## Exercise aim:
Look for "O 10.623 1.648 13.406" in the listing below, then copy exactly the line it appears in and all lines after it to the end, and nothing more.

## Data extracts:
Relaxed structures from a DFT study of the etch step (*O)3SiF + HF(g) + iPrOH(g) → (*O)2SiF2 + *OH + CH3(CH(CH3)(OH))(g) (HF breaking the Si-O back bond, with iPrOH as the proton's relay) on amorphous SiO2 with 4.1 OH per nm²

They can include metastable forms, forms that only their symmetry keeps from distorting, and reference structures, such as a clean host or a free molecule. Many lattices were held, and may come from another functional. Learned potentials proposed many of the starting structures, and made any amorphous part.

A slab (3 C, 2 F, 20 H, 60 O and 29 Si atoms), relaxed in r2SCAN+rVV10 with the first 34 atoms held:
114
Lattice="12.0481 0 0 -0.1842 12.0409 0 0 0 27.5" pbc="T T F"
H 6.495 8.504 6
H 1.397 2.37 6.221
H 5.891 4.253 6.189
H 11.44 11.547 6.235
O 0.269 11.591 6.618
O 0.771 2.226 6.933
O 8.161 3.645 7.092
H 10.633 4.226 7.212
Si 6.606 3.958 7.436
Si 6.571 8.685 7.449
Si 0.771 0.764 7.654
O 7.192 10.182 7.743
H 2.94 4.14 7.884
Si 9.444 3.98 8.027
O 5.941 2.668 8.148
O 7.549 7.546 8.092
O 5.076 8.57 8.086
O 2.237 0.405 8.21
O 6.488 5.182 8.481
O 9.145 0.083 8.704
O 11.695 0.874 8.784
O 9.067 5.368 8.81
O 3.884 10.753 8.875
O 9.703 2.679 8.951
Si 7.654 6.183 8.968
Si 7.948 10.878 9
Si 3.326 0.06 9.347
Si 10.2 1.178 9.301
Si 4.285 9.267 9.312
O 8.806 9.659 9.647
O 2.968 8.441 9.835
O 6.863 11.426 10.101
O 5.329 9.28 10.562
O 2.308 11.819 10.685
Si 3.009 4.297 9.333
O 2.996 5.892 9.465
O 4.475 1.165 9.665
Si 5.366 2.52 9.674
O 4.384 3.752 9.989
O 1.806 3.589 10.164
O 7.333 6.427 10.537
Si 2.848 7.022 10.583
O 6.525 2.63 10.833
O 10.329 1.071 10.903
Si 9.207 9.467 11.208
O 1.414 6.796 11.304
O 10.702 9.994 11.439
O 11.737 3.233 11.57
O 4.144 7.023 11.573
Si 1.305 3.313 11.684
O 9.009 7.965 11.727
Si 7.106 11.479 11.699
O 9.057 3.159 11.788
Si 10.459 2.326 11.929
Si 4.964 8.397 11.909
Si 7.616 2.44 12.025
Si 7.663 7.08 11.978
Si 2.022 0.293 12.139
O 7.93 0.857 12.082
O 8.207 10.378 12.105
O 1.978 1.924 12.231
O 0.332 11.818 12.355
O 6.418 8.018 12.481
O 1.67 4.576 12.657
Si 11.469 10.553 12.739
O 5.849 11.274 12.694
Si 1.154 6.127 12.771
O 3.952 9.247 12.842
O 7.926 6.047 13.174
O 0.332 9.324 13.236
O 11.683 6.194 13.338
O 2.762 11.625 13.273
O 10.721 1.75 13.41
O 7.198 2.772 13.567
O 1.959 7.158 13.756
O 10.403 11.145 13.843
Si 3.36 10.266 13.95
Si 1.165 8.464 14.343
H 7.991 10.344 14.327
Si 5.945 11.242 14.341
Si 10.317 0.601 14.457
Si 7.426 1.776 14.835
Si 8.157 6.437 14.77
O 9.672 7.053 14.821
O 7.163 10.279 14.824
O 6.227 0.711 14.883
O 8.782 0.875 14.868
Si 11.211 6.603 14.882
O 2.265 9.517 14.887
O 4.572 10.662 14.93
H 7.09 8.438 15.079
O 7.087 7.5 15.317
O 0.064 7.892 15.371
H 8.636 4.444 15.692
O 7.975 5.152 15.704
O 11.202 0.668 15.837
F 9.944 3.349 15.761
H 11.044 4.595 15.846
H 11.948 0.064 15.885
O 11.547 5.426 15.917
F 7.341 2.588 16.176
H 10.046 2.902 16.74
H 10.643 1.435 17.408
O 10.298 2.26 17.806
H 8.403 1.453 18.082
H 8.312 3.929 18.246
C 9.151 1.986 18.68
C 8.614 3.329 19.108
H 10.043 0.175 19.462
H 7.736 3.186 19.742
H 9.371 3.877 19.675
C 9.628 1.121 19.823
H 10.393 1.642 20.404
H 8.791 0.884 20.484

A slab (3 C, 2 F, 20 H, 60 O and 29 Si atoms), relaxed in r2SCAN+rVV10 with the first 34 atoms held:
114
Lattice="12.0481 0 0 -0.1842 12.0409 0 0 0 27.5" pbc="T T F"
H 6.495 8.504 6
H 1.397 2.37 6.221
H 5.891 4.253 6.189
H 11.44 11.547 6.235
O 0.269 11.591 6.618
O 0.771 2.226 6.933
O 8.161 3.645 7.092
H 10.633 4.226 7.212
Si 6.606 3.958 7.436
Si 6.571 8.685 7.449
Si 0.771 0.764 7.654
O 7.192 10.182 7.743
H 2.94 4.14 7.884
Si 9.444 3.98 8.027
O 5.941 2.668 8.148
O 7.549 7.546 8.092
O 5.076 8.57 8.086
O 2.237 0.405 8.21
O 6.488 5.182 8.481
O 9.145 0.083 8.704
O 11.695 0.874 8.784
O 9.067 5.368 8.81
O 3.884 10.753 8.875
O 9.703 2.679 8.951
Si 7.654 6.183 8.968
Si 7.948 10.878 9
Si 3.326 0.06 9.347
Si 10.2 1.178 9.301
Si 4.285 9.267 9.312
O 8.806 9.659 9.647
O 2.968 8.441 9.835
O 6.863 11.426 10.101
O 5.329 9.28 10.562
O 2.308 11.819 10.685
Si 2.998 4.293 9.338
O 2.984 5.888 9.486
O 4.471 1.164 9.663
Si 5.365 2.519 9.673
O 4.373 3.745 9.99
O 1.789 3.588 10.169
O 7.328 6.407 10.544
Si 2.849 7.027 10.595
O 6.527 2.631 10.817
O 10.339 1.07 10.897
Si 9.216 9.467 11.206
O 1.422 6.804 11.336
O 10.728 9.943 11.453
O 11.72 3.239 11.607
O 4.143 7.04 11.587
Si 1.289 3.309 11.689
O 9.009 7.957 11.698
Si 7.124 11.484 11.706
O 9.047 3.156 11.813
Si 10.441 2.316 11.933
Si 4.969 8.414 11.917
Si 7.591 2.439 12.035
Si 7.661 7.091 11.968
Si 2.017 0.287 12.136
O 7.953 0.865 12.064
O 8.239 10.393 12.097
O 1.952 1.916 12.236
O 0.34 11.775 12.352
O 6.422 8.024 12.477
O 1.677 4.566 12.668
Si 11.515 10.488 12.744
O 5.875 11.283 12.711
Si 1.188 6.121 12.8
O 3.979 9.268 12.864
O 7.935 6.104 13.214
O 0.396 9.267 13.233
O 2.757 11.64 13.278
O 10.718 1.672 13.388
O 11.728 6.186 13.404
O 7.113 2.765 13.541
O 2.022 7.129 13.785
O 10.487 11.059 13.895
Si 3.397 10.305 13.961
Si 10.326 0.517 14.426
Si 1.243 8.449 14.362
Si 5.978 11.343 14.366
Si 8.219 6.647 14.746
O 9.699 7.354 14.695
O 8.8 0.688 14.901
O 6.35 0.793 14.865
Si 7.594 1.892 14.88
Si 11.168 6.711 14.867
O 2.319 9.523 14.903
O 7.124 10.307 14.897
H 8.024 10.65 14.857
O 4.584 10.768 14.932
F 9.014 3.061 15.004
H 7.103 8.596 15.11
H 8.33 4.512 15.342
O 7.124 7.647 15.336
O 0.151 7.872 15.407
H 0.113 0.49 15.774
O 11.23 0.736 15.811
O 8.285 5.386 15.765
O 11.13 5.49 15.931
H 10.218 5.309 16.212
F 7.196 2.508 16.313
H 9.699 2.987 16.277
H 10.785 1.907 16.711
O 10.308 2.735 17.069
H 8.737 1.756 18.028
H 8.32 4.204 18.019
C 9.533 2.447 18.319
C 8.968 3.764 18.778
H 10.911 0.874 18.872
H 9.774 4.463 19.016
C 10.504 1.804 19.275
H 11.325 2.486 19.507
H 8.372 3.599 19.678
H 9.982 1.564 20.204

A slab (3 C, 2 F, 20 H, 60 O and 29 Si atoms), relaxed in r2SCAN+rVV10 with the first 34 atoms held:
114
Lattice="12.0481 0 0 -0.1842 12.0409 0 0 0 27.5" pbc="T T F"
H 6.495 8.504 6
H 1.397 2.37 6.221
H 5.891 4.253 6.189
H 11.44 11.547 6.235
O 0.269 11.591 6.618
O 0.771 2.226 6.933
O 8.161 3.645 7.092
H 10.633 4.226 7.212
Si 6.606 3.958 7.436
Si 6.571 8.685 7.449
Si 0.771 0.764 7.654
O 7.192 10.182 7.743
H 2.94 4.14 7.884
Si 9.444 3.98 8.027
O 5.941 2.668 8.148
O 7.549 7.546 8.092
O 5.076 8.57 8.086
O 2.237 0.405 8.21
O 6.488 5.182 8.481
O 9.145 0.083 8.704
O 11.695 0.874 8.784
O 9.067 5.368 8.81
O 3.884 10.753 8.875
O 9.703 2.679 8.951
Si 7.654 6.183 8.968
Si 7.948 10.878 9
Si 3.326 0.06 9.347
Si 10.2 1.178 9.301
Si 4.285 9.267 9.312
O 8.806 9.659 9.647
O 2.968 8.441 9.835
O 6.863 11.426 10.101
O 5.329 9.28 10.562
O 2.308 11.819 10.685
Si 2.994 4.293 9.336
O 2.982 5.888 9.484
O 4.473 1.165 9.662
Si 5.361 2.522 9.671
O 4.366 3.746 9.988
O 1.783 3.585 10.162
O 7.326 6.411 10.542
Si 2.848 7.027 10.593
O 6.525 2.652 10.809
O 10.34 1.086 10.898
Si 9.205 9.469 11.212
O 1.421 6.805 11.333
O 10.711 9.946 11.478
O 11.711 3.261 11.598
O 4.141 7.04 11.587
Si 1.283 3.308 11.682
O 8.997 7.96 11.712
Si 7.119 11.499 11.701
Si 10.439 2.331 11.935
O 9.037 3.164 11.852
Si 4.967 8.413 11.918
O 7.961 0.878 12.014
Si 7.573 2.445 12.037
Si 7.656 7.081 11.973
Si 2.01 0.282 12.135
O 8.221 10.394 12.109
O 1.938 1.912 12.231
O 0.336 11.763 12.328
O 6.417 8.015 12.488
O 1.682 4.561 12.66
O 5.868 11.322 12.708
Si 1.187 6.114 12.791
Si 11.523 10.484 12.759
O 3.986 9.271 12.87
O 7.928 6.073 13.201
O 0.398 9.254 13.233
O 2.746 11.629 13.276
O 10.762 1.68 13.383
O 11.723 6.177 13.382
O 7.035 2.711 13.537
O 2.017 7.114 13.786
O 10.526 11.063 13.931
Si 3.382 10.298 13.967
Si 10.302 0.529 14.393
Si 1.234 8.432 14.365
Si 5.955 11.339 14.361
H 7.955 10.385 14.456
O 8.729 0.569 14.712
O 9.69 7.292 14.71
Si 8.223 6.549 14.752
O 7.082 10.245 14.847
O 6.324 0.775 14.915
Si 7.616 1.844 14.852
Si 11.171 6.667 14.859
O 2.315 9.5 14.906
O 4.564 10.77 14.942
F 8.948 2.924 14.972
H 7.035 8.46 15.101
H 8.454 4.388 15.352
O 7.124 7.532 15.38
O 0.136 7.844 15.402
O 8.319 5.275 15.739
O 11.046 0.829 15.859
H 11.653 1.579 15.862
O 11.176 5.424 15.896
H 10.277 5.179 16.169
F 7.346 2.248 16.447
H 7.739 11.509 16.805
H 10.028 10.554 16.856
H 9.968 0.881 16.961
H 8.519 1.553 17.299
O 9.197 0.9 17.645
C 8.326 11.58 17.723
H 8.922 9.553 17.787
C 9.404 10.533 17.752
H 10.04 10.64 18.634
H 6.909 0.404 18.878
C 7.445 11.626 18.94
H 6.882 10.691 18.99
H 8.037 11.729 19.852

A slab (3 C, 2 F, 20 H, 60 O and 29 Si atoms), relaxed in r2SCAN+rVV10 with the first 34 atoms held:
114
Lattice="12.0481 0 0 -0.1842 12.0409 0 0 0 27.5" pbc="T T F"
H 6.495 8.504 6
H 1.397 2.37 6.221
H 5.891 4.253 6.189
H 11.44 11.547 6.235
O 0.269 11.591 6.618
O 0.771 2.226 6.933
O 8.161 3.645 7.092
H 10.633 4.226 7.212
Si 6.606 3.958 7.436
Si 6.571 8.685 7.449
Si 0.771 0.764 7.654
O 7.192 10.182 7.743
H 2.94 4.14 7.884
Si 9.444 3.98 8.027
O 5.941 2.668 8.148
O 7.549 7.546 8.092
O 5.076 8.57 8.086
O 2.237 0.405 8.21
O 6.488 5.182 8.481
O 9.145 0.083 8.704
O 11.695 0.874 8.784
O 9.067 5.368 8.81
O 3.884 10.753 8.875
O 9.703 2.679 8.951
Si 7.654 6.183 8.968
Si 7.948 10.878 9
Si 3.326 0.06 9.347
Si 10.2 1.178 9.301
Si 4.285 9.267 9.312
O 8.806 9.659 9.647
O 2.968 8.441 9.835
O 6.863 11.426 10.101
O 5.329 9.28 10.562
O 2.308 11.819 10.685
Si 2.985 4.29 9.343
O 2.988 5.885 9.492
O 4.475 1.157 9.655
Si 5.357 2.515 9.666
O 4.359 3.734 9.992
O 1.767 3.594 10.173
O 7.335 6.406 10.545
Si 2.85 7.028 10.598
O 6.53 2.61 10.795
O 10.328 1.074 10.897
Si 9.217 9.466 11.209
O 1.425 6.807 11.339
O 10.718 9.953 11.479
O 11.709 3.216 11.649
O 4.145 7.045 11.59
Si 1.281 3.305 11.7
O 9.008 7.96 11.71
Si 7.123 11.507 11.692
O 9.024 3.16 11.83
Si 4.977 8.413 11.921
Si 10.414 2.304 11.953
Si 7.57 2.437 12.031
Si 7.668 7.076 11.975
Si 2.02 0.286 12.141
O 7.976 0.866 12.08
O 8.212 10.383 12.104
O 1.964 1.916 12.231
O 0.336 11.787 12.35
O 6.431 8.017 12.482
O 1.674 4.567 12.668
O 5.852 11.345 12.673
Si 1.192 6.124 12.803
Si 11.529 10.493 12.766
O 4.021 9.277 12.89
O 7.941 6.082 13.215
O 0.431 9.277 13.224
O 2.769 11.63 13.269
O 10.623 1.648 13.406
O 11.73 6.195 13.397
O 6.994 2.73 13.507
O 2.028 7.129 13.789
O 10.499 11.041 13.921
H 7.875 10.173 14.04
Si 3.413 10.314 13.976
Si 6.004 11.331 14.318
Si 1.258 8.456 14.367
Si 10.468 0.504 14.507
O 9.702 7.33 14.699
O 7.165 10.235 14.7
Si 8.241 6.581 14.761
O 6.485 0.731 14.912
Si 7.58 1.991 14.888
F 8.93 2.986 14.901
Si 11.183 6.705 14.872
O 2.352 9.511 14.912
O 4.612 10.807 14.934
O 8.891 0.64 15.062
H 7.048 8.49 15.073
H 8.443 4.437 15.419
O 7.134 7.569 15.372
O 0.15 7.885 15.399
O 11.499 0.666 15.735
O 8.344 5.335 15.779
H 8.643 0.09 15.944
O 11.188 5.484 15.93
H 11.585 1.533 16.141
H 10.294 5.23 16.212
H 9.668 9.823 16.226
F 7.109 2.562 16.304
H 7.415 9.762 17.219
C 9.557 9.827 17.313
O 8.113 11.722 17.258
H 7.428 0.045 17.476
H 9.687 8.798 17.653
C 8.198 10.332 17.729
H 10.349 10.443 17.748
C 7.976 10.322 19.224
H 7.005 10.754 19.486
H 7.991 9.294 19.593
H 8.76 10.889 19.733

A slab (3 C, 2 F, 20 H, 60 O and 29 Si atoms), relaxed in r2SCAN+rVV10 with the first 34 atoms held:
114
Lattice="12.0481 0 0 -0.1842 12.0409 0 0 0 27.5" pbc="T T F"
H 6.495 8.504 6
H 1.397 2.37 6.221
H 5.891 4.253 6.189
H 11.44 11.547 6.235
O 0.269 11.591 6.618
O 0.771 2.226 6.933
O 8.161 3.645 7.092
H 10.633 4.226 7.212
Si 6.606 3.958 7.436
Si 6.571 8.685 7.449
Si 0.771 0.764 7.654
O 7.192 10.182 7.743
H 2.94 4.14 7.884
Si 9.444 3.98 8.027
O 5.941 2.668 8.148
O 7.549 7.546 8.092
O 5.076 8.57 8.086
O 2.237 0.405 8.21
O 6.488 5.182 8.481
O 9.145 0.083 8.704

## Solution below:
O 10.623 1.648 13.406
O 11.73 6.195 13.397
O 6.994 2.73 13.507
O 2.028 7.129 13.789
O 10.499 11.041 13.921
H 7.875 10.173 14.04
Si 3.413 10.314 13.976
Si 6.004 11.331 14.318
Si 1.258 8.456 14.367
Si 10.468 0.504 14.507
O 9.702 7.33 14.699
O 7.165 10.235 14.7
Si 8.241 6.581 14.761
O 6.485 0.731 14.912
Si 7.58 1.991 14.888
F 8.93 2.986 14.901
Si 11.183 6.705 14.872
O 2.352 9.511 14.912
O 4.612 10.807 14.934
O 8.891 0.64 15.062
H 7.048 8.49 15.073
H 8.443 4.437 15.419
O 7.134 7.569 15.372
O 0.15 7.885 15.399
O 11.499 0.666 15.735
O 8.344 5.335 15.779
H 8.643 0.09 15.944
O 11.188 5.484 15.93
H 11.585 1.533 16.141
H 10.294 5.23 16.212
H 9.668 9.823 16.226
F 7.109 2.562 16.304
H 7.415 9.762 17.219
C 9.557 9.827 17.313
O 8.113 11.722 17.258
H 7.428 0.045 17.476
H 9.687 8.798 17.653
C 8.198 10.332 17.729
H 10.349 10.443 17.748
C 7.976 10.322 19.224
H 7.005 10.754 19.486
H 7.991 9.294 19.593
H 8.76 10.889 19.733

A slab (3 C, 2 F, 20 H, 60 O and 29 Si atoms), relaxed in r2SCAN+rVV10 with the first 34 atoms held:
114
Lattice="12.0481 0 0 -0.1842 12.0409 0 0 0 27.5" pbc="T T F"
H 6.495 8.504 6
H 1.397 2.37 6.221
H 5.891 4.253 6.189
H 11.44 11.547 6.235
O 0.269 11.591 6.618
O 0.771 2.226 6.933
O 8.161 3.645 7.092
H 10.633 4.226 7.212
Si 6.606 3.958 7.436
Si 6.571 8.685 7.449
Si 0.771 0.764 7.654
O 7.192 10.182 7.743
H 2.94 4.14 7.884
Si 9.444 3.98 8.027
O 5.941 2.668 8.148
O 7.549 7.546 8.092
O 5.076 8.57 8.086
O 2.237 0.405 8.21
O 6.488 5.182 8.481
O 9.145 0.083 8.704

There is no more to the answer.